• Brief:
Your answer must be an exact copy of all the entries.
─── Exercise input
Cd 5.252 9.086 -2.049
Cd 10.495 9.096 -2.049
Cd 15.776 9.086 -2.003
Cd 2.625 13.636 -2.016
Cd 7.865 13.632 -2.049
Cd 13.119 13.633 -2.016
Cd 18.382 13.65 -2.036
Cd -0.024 18.185 -2.037
Cd 5.233 18.211 -2.003
Cd 10.491 18.181 -2.006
──────
• Answer to the problem:
Cd 5.252 9.086 -2.049
Cd 10.495 9.096 -2.049
Cd 15.776 9.086 -2.003
Cd 2.625 13.636 -2.016
Cd 7.865 13.632 -2.049
Cd 13.119 13.633 -2.016
Cd 18.382 13.65 -2.036
Cd -0.024 18.185 -2.037
Cd 5.233 18.211 -2.003
Cd 10.491 18.181 -2.006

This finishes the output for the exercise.